### Work task:
For the material below, output exactly the span from the line with "H 11.1 2.515 7.287" to the line with "C 2.337 10.067 11.105", including both, and nothing besides.

### Data records:
Relaxed structures from a DFT study of one triplet O2 molecule in hydrogenated amorphous silicon carbide (SiC:H) with 42% H (modelled as Si40C44H60)

They can include metastable forms, forms that only their symmetry keeps from distorting, and reference structures, such as a clean host or a free molecule. Many lattices were held, and may come from another functional. Learned potentials proposed many of the starting structures, and made any amorphous part.

A cell of the film with one added O2 (44 C, 60 H, 2 O and 40 Si atoms, net moment 2 μB), relaxed in r2SCAN+rVV10:
146
Lattice="11.3069 0.6532 0.2007 0.643 11.8084 0.0345 0.1989 0.0314 11.1319" pbc="T T T"
Si 8.937 5.261 0.348
C 3.967 2.874 0.403
H 11.131 6.172 0.537
H 3.043 10.402 0.469
C 10.314 12.182 0.546
H 3.561 1.882 0.606
H 1.622 6.116 0.688
Si 9.074 2.152 0.799
C 7.153 2.279 0.775
Si 5.687 5.447 0.939
H 5.399 6.914 0.934
Si 1.454 8.532 0.88
C 10.852 9.278 1.056
Si 6.555 0.582 1.234
C 10.328 6.093 1.28
H 1.55 4.468 1.507
O 0.936 1.862 1.575
C 7.438 5.134 1.615
H 5.533 10.263 1.662
H 5.21 0.71 1.809
Si 3.967 4.065 1.83
C 8.185 8.25 1.855
Si 10.072 7.827 2.038
Si 10.068 10.942 2.003
O 0.682 0.767 2.069
H 10.707 5.444 2.075
H 3.126 1.03 2.167
Si 7.487 3.359 2.292
C 2.238 4.588 2.346
C 9.273 2.83 2.528
C 8.221 11.422 2.537
H 10.056 3.584 2.614
C 2.147 8.541 2.607
H 2.191 5.609 2.723
Si 7.556 6.652 2.681
C 5.621 9.978 2.72
H 2.819 7.695 2.8
H 5.025 9.067 2.802
H 2.724 9.46 2.771
Si 7.495 9.736 3.01
H 1.896 3.917 3.141
C 3.477 1.094 3.195
H 9.384 2.108 3.338
H 0.454 6.219 3.271
Si 4.626 2.61 3.459
H 5.33 5.871 3.486
C 6.529 2.498 3.601
H 5.399 7.618 3.638
H 8.672 6.432 3.65
C 5.995 6.712 3.725
H 2.589 1.302 3.815
C 11.006 7.616 3.775
Si 0.727 8.553 3.802
C 10.9 10.684 3.76
Si 4.852 11.292 3.857
H 11.509 11.572 4.01
Si 7.092 0.749 4.066
H 8.06 4.897 4.561
H 3.791 10.582 4.639
H 3.298 5.616 4.843
C 8.037 9.648 4.911
H 0.933 4.255 4.977
C 6.15 11.928 5.001
H 9.292 1.315 5.17
C 4.502 3.199 5.22
H 1.305 8.691 5.169
Si 9.64 10.687 5.217
Si 6.399 3.354 5.258
C 8.46 0.626 5.358
C 7.466 4.852 5.489
Si 6.595 6.498 5.469
Si 10.397 7.177 5.604
H 1.467 2.752 5.69
C 1.473 3.84 5.84
Si 3.255 4.445 5.772
Si 8.282 8.029 5.838
Si 6.716 10.51 6.047
Si 4.881 1.525 6.073
H 9.471 3.337 6.128
H 2.605 0.74 6.295
H 11.476 7.896 6.328
H 5.629 9.511 6.297
H 5.476 6.576 6.444
C 6.535 2.144 6.644
Si 8.808 4.522 6.753
C 3.381 0.988 7.033
H 10.924 9.507 7.01
C 10.209 10.331 6.996
H 0.767 11.725 7.011
Si 7.775 0.853 7.108
H 3.618 5.007 7.095
C 10.166 5.811 7.066
H 11.1 2.515 7.287
Si 0.415 4.171 7.376
H 2.644 7.99 7.465
H 2.979 1.781 7.673
C 8.348 8.143 7.711
C 7.425 11.151 7.695
H 4.168 11.902 7.673
H 5.456 4.279 7.83
Si 11.046 11.657 8.01
Si 6.413 3.173 8.078
Si 8.742 9.858 8.134
C 11.098 3.157 8.172
H 7.374 7.913 8.155
H 11.495 8.424 8.235
H 6.53 6.261 8.321
C 8.059 4.005 8.386
H 3.174 10.601 8.472
H 0.547 2.068 8.643
Si 9.654 7.01 8.551
C 2.753 7.902 8.558
C 9.004 1.001 8.684
H 3.813 7.671 8.749
H 2.463 4.283 8.753
C 1.502 4.813 8.828
H 4.598 2.163 9.039
Si 9.452 2.915 9.057
C 11.211 7.89 9.156
Si 2.362 9.635 9.239
Si 6.481 11.923 9.228
C 5.661 1.976 9.259
Si 7.296 5.473 9.311
Si 1.615 6.62 9.34
H 5.141 11.289 9.347
C 11.866 10.779 9.418
H 1.001 4.377 9.712
H 5.017 4.909 9.882
C 9.132 9.774 9.974
C 8.623 6.535 10.133
H 0.865 0.761 10.242
Si 10.859 9.366 10.232
Si 9.183 11.642 10.312
C 5.976 4.739 10.395
Si 0.909 11.255 10.647
H 3.599 3.309 10.681
H 6.715 8.544 10.697
Si 5.918 2.886 10.832
C 9.799 3.569 10.812
C 7.372 11.573 10.801
H 10.895 3.67 10.89
Si 8.168 8.332 10.966
H 7.185 10.518 11.003
C 2.125 6.939 11.138
H 3.231 6.927 11.15
C 2.337 10.067 11.105

A cell of the film with one added O2 (44 C, 60 H, 2 O and 40 Si atoms, net moment 2 μB), relaxed in r2SCAN+rVV10:
146
Lattice="11.3069 0.6532 0.2007 0.643 11.8084 0.0345 0.1989 0.0314 11.1319" pbc="T T T"
Si 8.972 5.221 0.37
C 4.066 2.9 0.503
H 3.028 10.383 0.513
H 11.166 6.141 0.57
C 10.291 12.117 0.586
H 1.651 6.09 0.707
H 3.648 1.93 0.756
Si 9.108 2.101 0.822
C 7.196 2.239 0.801
H 5.484 6.913 0.95
Si 1.459 8.499 0.9
Si 5.741 5.442 0.964
C 10.859 9.233 1.077
Si 6.571 0.549 1.256
C 10.357 6.056 1.305
H 1.614 4.367 1.456
C 7.482 5.096 1.645
H 5.553 10.223 1.668
H 5.226 0.69 1.833
Si 4.028 4.104 1.9
C 8.201 8.213 1.877
Si 10.06 10.89 2.03
H 10.732 5.407 2.103
Si 10.088 7.788 2.062
H 3.031 1.043 2.219
Si 7.534 3.319 2.317
C 2.246 4.524 2.333
C 9.331 2.775 2.549
H 10.123 3.519 2.635
C 2.16 8.499 2.624
C 8.224 11.381 2.564
H 2.108 5.534 2.716
Si 7.586 6.617 2.711
C 5.628 9.948 2.731
H 2.819 7.641 2.812
H 5.021 9.045 2.817
H 2.751 9.408 2.79
Si 7.501 9.698 3.033
H 1.91 3.822 3.106
C 3.463 1.09 3.223
H 0.467 6.187 3.298
H 9.427 2.051 3.36
Si 4.647 2.596 3.489
H 5.351 5.852 3.51
C 6.558 2.469 3.622
H 8.7 6.407 3.684
C 6.023 6.687 3.749
H 5.436 7.598 3.656
C 11.021 7.585 3.799
Si 0.742 8.521 3.821
C 10.912 10.648 3.775
H 2.616 1.29 3.903
Si 4.861 11.276 3.856
H 11.518 11.543 4.01
Si 7.111 0.714 4.082
H 8.077 4.869 4.585
H 3.805 10.559 4.638
H 3.324 5.569 4.829
C 8.052 9.613 4.931
H 0.96 4.236 4.989
C 6.168 11.899 5.003
H 9.313 1.28 5.18
H 1.323 8.664 5.186
Si 9.656 10.653 5.237
C 4.529 3.166 5.252
Si 6.424 3.322 5.283
C 8.482 0.593 5.373
C 7.483 4.822 5.514
Si 6.613 6.468 5.494
Si 10.415 7.146 5.627
H 1.485 2.726 5.692
Si 3.279 4.417 5.782
C 1.495 3.813 5.851
Si 8.3 7.996 5.861
Si 4.907 1.487 6.084
H 9.484 3.307 6.135
Si 6.731 10.482 6.059
H 2.688 0.565 6.227
H 11.498 7.863 6.349
H 5.64 9.489 6.315
H 5.492 6.549 6.466
C 6.557 2.108 6.668
Si 8.83 4.49 6.771
C 3.389 0.93 6.989
H 10.948 9.475 7.026
C 10.229 10.296 7.015
Si 7.803 0.821 7.124
H 3.638 5.004 7.095
C 10.187 5.779 7.082
H 0.792 11.688 7.055
H 11.091 2.496 7.275
Si 0.437 4.139 7.389
H 2.902 1.76 7.505
H 2.66 7.981 7.491
C 8.367 8.108 7.732
C 7.454 11.122 7.702
H 4.175 11.919 7.727
H 5.48 4.244 7.859
Si 11.06 11.619 8.039
Si 6.442 3.14 8.103
C 11.108 3.123 8.17
H 7.393 7.88 8.178
Si 8.761 9.822 8.151
H 6.562 6.227 8.338
H 11.508 8.394 8.257
C 8.086 3.972 8.405
H 3.166 10.58 8.495
H 0.558 2.014 8.621
Si 9.675 6.973 8.569
C 2.768 7.884 8.584
C 9.02 0.964 8.711
H 2.494 4.266 8.755
C 1.529 4.784 8.837
H 3.828 7.656 8.774
H 4.641 2.162 9.055
Si 9.476 2.877 9.076
C 11.226 7.853 9.174
Si 6.514 11.891 9.234
C 5.693 1.95 9.295
Si 7.327 5.441 9.33
Si 2.365 9.613 9.271
H 5.2 11.205 9.295
Si 1.633 6.591 9.355
C 11.864 10.73 9.447
O 2.509 1.784 9.73
H 1.039 4.34 9.723
H 5.055 4.88 9.915
C 9.139 9.733 9.994
O 2.967 0.766 10.244
C 8.652 6.497 10.155
H 0.637 0.752 10.271
Si 10.865 9.319 10.254
Si 9.185 11.596 10.34
C 6.018 4.719 10.425
H 6.731 8.499 10.713
Si 0.862 11.204 10.685
H 3.673 3.323 10.795
C 9.831 3.523 10.834
C 7.373 11.534 10.823
Si 5.97 2.867 10.87
H 10.928 3.626 10.906
Si 8.184 8.291 10.986
H 7.183 10.479 11.024
C 2.327 10.052 11.137
C 2.144 6.913 11.153
H 3.25 6.912 11.162

A cell of the film with one added O2 (44 C, 60 H, 2 O and 40 Si atoms, net moment 2 μB), relaxed in r2SCAN+rVV10:
146
Lattice="11.3069 0.6532 0.2007 0.643 11.8084 0.0345 0.1989 0.0314 11.1319" pbc="T T T"
C 3.992 2.881 0.416
Si 8.96 5.268 0.371
H 2.962 10.466 0.501
H 3.593 1.886 0.625
H 11.147 6.176 0.582
C 10.297 12.199 0.567
H 1.587 6.134 0.656
Si 9.084 2.165 0.819
C 7.167 2.295 0.795
Si 1.441 8.547 0.887
Si 5.701 5.461 0.972
H 5.424 6.926 0.994
C 10.844 9.292 1.071
Si 6.553 0.601 1.252
C 10.338 6.103 1.318
H 1.559 4.4 1.423
C 7.456 5.145 1.64
H 5.581 10.343 1.724
H 5.208 0.741 1.829
Si 3.966 4.074 1.839
C 8.204 8.265 1.889
Si 10.06 10.958 2.019
H 10.709 5.459 2.122
Si 10.083 7.841 2.067
H 3.017 1.057 2.216
Si 7.505 3.37 2.314
C 2.203 4.544 2.293
C 9.3 2.829 2.549
H 10.09 3.576 2.643
C 2.15 8.54 2.61
C 8.216 11.44 2.557
H 2.097 5.562 2.667
Si 7.571 6.665 2.706
H 2.794 7.672 2.805
H 5.025 9.097 2.78
H 2.758 9.44 2.767
C 5.631 10.004 2.763
Si 7.501 9.753 3.042
H 1.854 3.858 3.073
C 3.436 1.109 3.225
H 0.469 6.248 3.306
H 9.399 2.097 3.352
Si 4.612 2.623 3.47
H 5.338 5.897 3.506
C 6.526 2.518 3.613
H 5.415 7.645 3.645
H 8.683 6.446 3.679
C 6.006 6.737 3.743
C 11.017 7.645 3.8
Si 0.736 8.583 3.814
C 10.903 10.712 3.77
H 2.582 1.316 3.894
Si 4.837 11.311 3.888
H 11.51 11.607 4.009
Si 7.085 0.77 4.082
H 8.059 4.922 4.575
H 3.787 10.591 4.676
H 3.284 5.622 4.795
C 8.043 9.676 4.935
H 0.924 4.271 4.973
C 6.141 11.958 5.021
H 9.28 1.351 5.182
C 4.499 3.224 5.229
H 1.319 8.729 5.177
Si 9.643 10.716 5.233
Si 6.395 3.379 5.267
C 8.456 0.653 5.372
C 7.466 4.875 5.503
Si 6.601 6.525 5.488
Si 10.404 7.209 5.624
H 1.467 2.774 5.691
C 1.468 3.863 5.836
Si 3.248 4.476 5.755
Si 8.287 8.056 5.862
Si 4.877 1.558 6.092
H 9.474 3.364 6.143
Si 6.716 10.538 6.064
H 2.587 0.819 6.3
H 11.484 7.928 6.349
H 5.633 9.535 6.315
H 5.484 6.604 6.465
C 6.532 2.176 6.657
Si 8.812 4.551 6.764
C 3.37 1.021 7.044
H 10.934 9.545 7.022
C 10.209 10.36 7.009
Si 7.771 0.884 7.121
H 3.611 5.072 7.063
C 10.171 5.84 7.073
H 12.057 12.417 7.21
H 11.101 2.542 7.299
Si 0.418 4.196 7.377
H 2.345 8.095 7.418
H 4.142 11.909 7.646
H 2.987 1.797 7.716
C 8.35 8.167 7.735
C 7.429 11.179 7.709
H 5.462 4.319 7.844
Si 11.034 11.697 8.016
Si 6.423 3.214 8.088
C 11.102 3.185 8.183
H 7.374 7.941 8.178
H 11.468 8.462 8.242
Si 8.745 9.883 8.152
C 8.068 4.04 8.4
H 6.543 6.3 8.363
H 3.725 7.734 8.447
C 2.655 7.964 8.47
H 3.199 10.643 8.538
Si 9.66 7.029 8.565
C 8.996 1.034 8.697
H 0.553 2.097 8.651
H 2.475 4.332 8.739
C 1.507 4.848 8.819
H 4.623 2.199 9.06
Si 9.456 2.943 9.071
C 11.199 7.926 9.164
Si 2.336 9.68 9.249
Si 6.489 11.967 9.233
C 5.688 2.018 9.272
Si 7.314 5.504 9.341
Si 1.603 6.658 9.322
H 5.128 11.39 9.309
C 11.853 10.835 9.425
H 1.017 4.409 9.708
H 5.035 4.937 9.908
C 9.142 9.806 9.99
C 8.668 6.537 10.153
Si 10.865 9.402 10.241
H 0.847 0.811 10.308
O 4.708 8.561 10.347
Si 9.176 11.669 10.328
C 5.994 4.769 10.423
H 3.62 3.31 10.694
H 6.83 8.472 10.696
Si 0.88 11.297 10.671
C 9.812 3.578 10.832
C 7.361 11.594 10.813
Si 5.94 2.913 10.851
H 10.909 3.675 10.907
Si 8.242 8.334 10.995
O 5.018 9.572 10.968
H 7.194 10.535 11.006
C 2.113 6.963 11.123
C 2.274 10.106 11.131
H 3.215 6.921 11.151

### Problem solution:
H 11.1 2.515 7.287
Si 0.415 4.171 7.376
H 2.644 7.99 7.465
H 2.979 1.781 7.673
C 8.348 8.143 7.711
C 7.425 11.151 7.695
H 4.168 11.902 7.673
H 5.456 4.279 7.83
Si 11.046 11.657 8.01
Si 6.413 3.173 8.078
Si 8.742 9.858 8.134
C 11.098 3.157 8.172
H 7.374 7.913 8.155
H 11.495 8.424 8.235
H 6.53 6.261 8.321
C 8.059 4.005 8.386
H 3.174 10.601 8.472
H 0.547 2.068 8.643
Si 9.654 7.01 8.551
C 2.753 7.902 8.558
C 9.004 1.001 8.684
H 3.813 7.671 8.749
H 2.463 4.283 8.753
C 1.502 4.813 8.828
H 4.598 2.163 9.039
Si 9.452 2.915 9.057
C 11.211 7.89 9.156
Si 2.362 9.635 9.239
Si 6.481 11.923 9.228
C 5.661 1.976 9.259
Si 7.296 5.473 9.311
Si 1.615 6.62 9.34
H 5.141 11.289 9.347
C 11.866 10.779 9.418
H 1.001 4.377 9.712
H 5.017 4.909 9.882
C 9.132 9.774 9.974
C 8.623 6.535 10.133
H 0.865 0.761 10.242
Si 10.859 9.366 10.232
Si 9.183 11.642 10.312
C 5.976 4.739 10.395
Si 0.909 11.255 10.647
H 3.599 3.309 10.681
H 6.715 8.544 10.697
Si 5.918 2.886 10.832
C 9.799 3.569 10.812
C 7.372 11.573 10.801
H 10.895 3.67 10.89
Si 8.168 8.332 10.966
H 7.185 10.518 11.003
C 2.125 6.939 11.138
H 3.231 6.927 11.15
C 2.337 10.067 11.105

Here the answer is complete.